From the first line to the last, give the records again exactly.

Saved data entries

○ ○ ○ ○ ○ ○ ○

First-principles data

With HSE06-D3(BJ)//r2SCAN+rVV10, we obtain for the etch step *TiF2 + HCl(g) → *TiF2-Cl + H (on 1 F) (HCl splitting its H-Cl bond) on fluorinated anatase TiO2(101), with 5.2 terminal F and 5.2 bridging F per nm² (1.16 nm² cell) (remark: not checked against measurements; other bonds change too; the product isn't quite the equation's) an energy change on forming the product from the separated reactants of -0.03 eV.

With RPBE//rev-vdW-DF2, we obtain for the reaction Al(C2H5)3Cl* + TiCpCl2* → Ti(C2H5)CpCl2* + Al(C2H5)2Cl* on Al-terminated γ-TiAl(110) (remark: this method puts whole depositions too far uphill; may include the slab's own magnetism) a ΔE_r (each adsorbed species calculated separately) of 0.71 eV.

With optB88-vdW//rev-vdW-DF2, we obtain for the dissociation of adsorbed Ti(NH2)I4 into adsorbed Ti(NH2)I3 and I on the N/Ti-terminated TiN(100) surface (remark: this method puts whole depositions too far uphill) a ΔE_r (each adsorbed species calculated separately) of -1.11 eV.

Calculations on the reaction H(g) + H* → H2(g) (abstraction by a radical) at a surface Si atom on H-passivated Si(001)-(2×1) with −3.0% biaxial in-plane strain (2.22 nm² cell) with rev-vdW-DF2//r2SCAN+rVV10 (remark: not checked against measurements) yield an E(separated products) − E(separated reactants) of -1.26 eV, a reaction energy excluding product desorption (separated reactants to adsorbed products) of -1.31 eV and a desorption energy of the gas-phase product of 0.05 eV.

Calculations on detachment of NH from surface-bound Hf(NH), with both NH and Hf staying adsorbed, on Hf/N-terminated HfN(100) with optB88-vdW//rev-vdW-DF2 (remark: this method puts whole depositions too far uphill; the program warned about an electronic state) yield a ΔE_r (each adsorbed species calculated separately) of 2.03 eV.

Calculations on the reaction [C2F3O2]* + HfCl4 → Cl* + [C2F3O2]HfCl3* at a full inhibitor layer of CF3COOH (bound by CF3COOH → C2O2F3* + ½ H2; 6.1 per nm²) on bare (111) face of copper (1.48 nm² cell) with rev-vdW-DF2//r2SCAN+rVV10 (remark: not checked against measurements; a chelated product may be lower) yield an adsorbed-product state energy with respect to the isolated reactants of -0.04 eV.

With HSE06-D3(BJ)//r2SCAN+rVV10, we obtain for the reaction SiH2(g) → SiH2* (addition to dangling bonds; the Si atom bridges the two sites) at an atom of a step's edge and the lower terrace's nearest (bare Si and bare C) on 4H-polytype SiC, (000-1) surface with bilayer steps, remaining dangling bonds terminated by H (2.62 nm² cell) (remark: not checked against measurements; a structure isn't fully relaxed) an E(product) − E(separated reactants) of -5.71 eV.

Calculations on the loss of one F atom from adsorbed SiFCH3 to the Ru(0001) surface, leaving SiCH3* and F* with rev-vdW-DF2 (remark: not checked against measurements) yield a ΔE_r (each adsorbed species calculated separately) of 0.48 eV.

With RPBE//rev-vdW-DF2, we obtain for SiH3SiHSiH3* dissociation to SiH3SiH* + SiH3* on Si-terminated MoSi2(112) (tetragonal phase) (remark: not checked against measurements) a ΔE_r (each adsorbed species calculated separately) of -0.41 eV.

Calculations on cleavage of hydrogen from surface-bound CH3NCH, with CH2NCH and H both staying adsorbed, on θ-CuAl2(001) terminated by aluminum with RPBE//rev-vdW-DF2 (remark: not checked against measurements) yield a ΔE_r (each adsorbed species calculated separately) of 0.39 eV.

With RPBE//rev-vdW-DF2, we obtain for the formation of ring-opened BBB* from cyclo[BBB]* on iridium (211) (remark: not checked against measurements) a ΔE_r (each adsorbed species calculated separately) of -0.67 eV.

Calculations on dissociation of adsorbed HCl into Cl* and H* on Mo(110) at a Cl precoverage of 5.3 nm⁻² (1.12 nm² cell) with RPBE//rev-vdW-DF2 (remark: not checked against measurements; an adsorbed state may be short-lived; the layer rearranges into a higher form than its reference, and a lower one may exist) yield a ΔE_r (each adsorbed species calculated separately) of -1.67 eV.

Calculations on the reaction Si-O + H2O → Si-OH + H-O of one molecule with one Si-O bond in reduced-density amorphous SiO2 (at one 1.61 Å bond picked as typical, with the attacked Si bonded to 4 O, and the leaving O to 2 Si at an angle of 146° to the bond) with PBE0-D3(BJ) on r2SCAN+rVV10 geometries (remark: the same calculation in r2SCAN+rVV10 missed its lab check on reaction energies; the glass is a bond-switching model) yield a net reaction energy E_rxn (reference: molecule in vacuum and empty glass matrix, negative values favorable) of 0.45 eV.

Calculations on the formation of N(CH3)2* and SiCl* from SiClN(CH3)2* on (021)-oriented C49-TiSi2 with silicon termination (axis convention a < c < b) with r2SCAN+rVV10//rev-vdW-DF2 (remark: not checked against measurements) yield a ΔE_r (each adsorbed species calculated separately) of -0.44 eV.

Calculations on the step NH3* + F* → NH2* + HF* on Al3Ti(110) with Al termination with r2SCAN+rVV10//rev-vdW-DF2 (remark: not checked against measurements) yield a ΔE_r (each adsorbed species calculated separately) of 1.09 eV.

With optB88-vdW//rev-vdW-DF2, we obtain for the dissociation of adsorbed CH2OH into adsorbed HCHO and H on the Al/Co-terminated CoAl(110) surface (remark: not checked against measurements) a ΔE_r (each adsorbed species calculated separately) of -0.92 eV.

○ ○ ○ ○ ○ ○ ○

SOLUTION FOR THIS TASK:
First-principles data

With HSE06-D3(BJ)//r2SCAN+rVV10, we obtain for the etch step *TiF2 + HCl(g) → *TiF2-Cl + H (on 1 F) (HCl splitting its H-Cl bond) on fluorinated anatase TiO2(101), with 5.2 terminal F and 5.2 bridging F per nm² (1.16 nm² cell) (remark: not checked against measurements; other bonds change too; the product isn't quite the equation's) an energy change on forming the product from the separated reactants of -0.03 eV.

With RPBE//rev-vdW-DF2, we obtain for the reaction Al(C2H5)3Cl* + TiCpCl2* → Ti(C2H5)CpCl2* + Al(C2H5)2Cl* on Al-terminated γ-TiAl(110) (remark: this method puts whole depositions too far uphill; may include the slab's own magnetism) a ΔE_r (each adsorbed species calculated separately) of 0.71 eV.

With optB88-vdW//rev-vdW-DF2, we obtain for the dissociation of adsorbed Ti(NH2)I4 into adsorbed Ti(NH2)I3 and I on the N/Ti-terminated TiN(100) surface (remark: this method puts whole depositions too far uphill) a ΔE_r (each adsorbed species calculated separately) of -1.11 eV.

Calculations on the reaction H(g) + H* → H2(g) (abstraction by a radical) at a surface Si atom on H-passivated Si(001)-(2×1) with −3.0% biaxial in-plane strain (2.22 nm² cell) with rev-vdW-DF2//r2SCAN+rVV10 (remark: not checked against measurements) yield an E(separated products) − E(separated reactants) of -1.26 eV, a reaction energy excluding product desorption (separated reactants to adsorbed products) of -1.31 eV and a desorption energy of the gas-phase product of 0.05 eV.

Calculations on detachment of NH from surface-bound Hf(NH), with both NH and Hf staying adsorbed, on Hf/N-terminated HfN(100) with optB88-vdW//rev-vdW-DF2 (remark: this method puts whole depositions too far uphill; the program warned about an electronic state) yield a ΔE_r (each adsorbed species calculated separately) of 2.03 eV.

Calculations on the reaction [C2F3O2]* + HfCl4 → Cl* + [C2F3O2]HfCl3* at a full inhibitor layer of CF3COOH (bound by CF3COOH → C2O2F3* + ½ H2; 6.1 per nm²) on bare (111) face of copper (1.48 nm² cell) with rev-vdW-DF2//r2SCAN+rVV10 (remark: not checked against measurements; a chelated product may be lower) yield an adsorbed-product state energy with respect to the isolated reactants of -0.04 eV.

With HSE06-D3(BJ)//r2SCAN+rVV10, we obtain for the reaction SiH2(g) → SiH2* (addition to dangling bonds; the Si atom bridges the two sites) at an atom of a step's edge and the lower terrace's nearest (bare Si and bare C) on 4H-polytype SiC, (000-1) surface with bilayer steps, remaining dangling bonds terminated by H (2.62 nm² cell) (remark: not checked against measurements; a structure isn't fully relaxed) an E(product) − E(separated reactants) of -5.71 eV.

Calculations on the loss of one F atom from adsorbed SiFCH3 to the Ru(0001) surface, leaving SiCH3* and F* with rev-vdW-DF2 (remark: not checked against measurements) yield a ΔE_r (each adsorbed species calculated separately) of 0.48 eV.

With RPBE//rev-vdW-DF2, we obtain for SiH3SiHSiH3* dissociation to SiH3SiH* + SiH3* on Si-terminated MoSi2(112) (tetragonal phase) (remark: not checked against measurements) a ΔE_r (each adsorbed species calculated separately) of -0.41 eV.

Calculations on cleavage of hydrogen from surface-bound CH3NCH, with CH2NCH and H both staying adsorbed, on θ-CuAl2(001) terminated by aluminum with RPBE//rev-vdW-DF2 (remark: not checked against measurements) yield a ΔE_r (each adsorbed species calculated separately) of 0.39 eV.

With RPBE//rev-vdW-DF2, we obtain for the formation of ring-opened BBB* from cyclo[BBB]* on iridium (211) (remark: not checked against measurements) a ΔE_r (each adsorbed species calculated separately) of -0.67 eV.

Calculations on dissociation of adsorbed HCl into Cl* and H* on Mo(110) at a Cl precoverage of 5.3 nm⁻² (1.12 nm² cell) with RPBE//rev-vdW-DF2 (remark: not checked against measurements; an adsorbed state may be short-lived; the layer rearranges into a higher form than its reference, and a lower one may exist) yield a ΔE_r (each adsorbed species calculated separately) of -1.67 eV.

Calculations on the reaction Si-O + H2O → Si-OH + H-O of one molecule with one Si-O bond in reduced-density amorphous SiO2 (at one 1.61 Å bond picked as typical, with the attacked Si bonded to 4 O, and the leaving O to 2 Si at an angle of 146° to the bond) with PBE0-D3(BJ) on r2SCAN+rVV10 geometries (remark: the same calculation in r2SCAN+rVV10 missed its lab check on reaction energies; the glass is a bond-switching model) yield a net reaction energy E_rxn (reference: molecule in vacuum and empty glass matrix, negative values favorable) of 0.45 eV.

Calculations on the formation of N(CH3)2* and SiCl* from SiClN(CH3)2* on (021)-oriented C49-TiSi2 with silicon termination (axis convention a < c < b) with r2SCAN+rVV10//rev-vdW-DF2 (remark: not checked against measurements) yield a ΔE_r (each adsorbed species calculated separately) of -0.44 eV.

Calculations on the step NH3* + F* → NH2* + HF* on Al3Ti(110) with Al termination with r2SCAN+rVV10//rev-vdW-DF2 (remark: not checked against measurements) yield a ΔE_r (each adsorbed species calculated separately) of 1.09 eV.

With optB88-vdW//rev-vdW-DF2, we obtain for the dissociation of adsorbed CH2OH into adsorbed HCHO and H on the Al/Co-terminated CoAl(110) surface (remark: not checked against measurements) a ΔE_r (each adsorbed species calculated separately) of -0.92 eV.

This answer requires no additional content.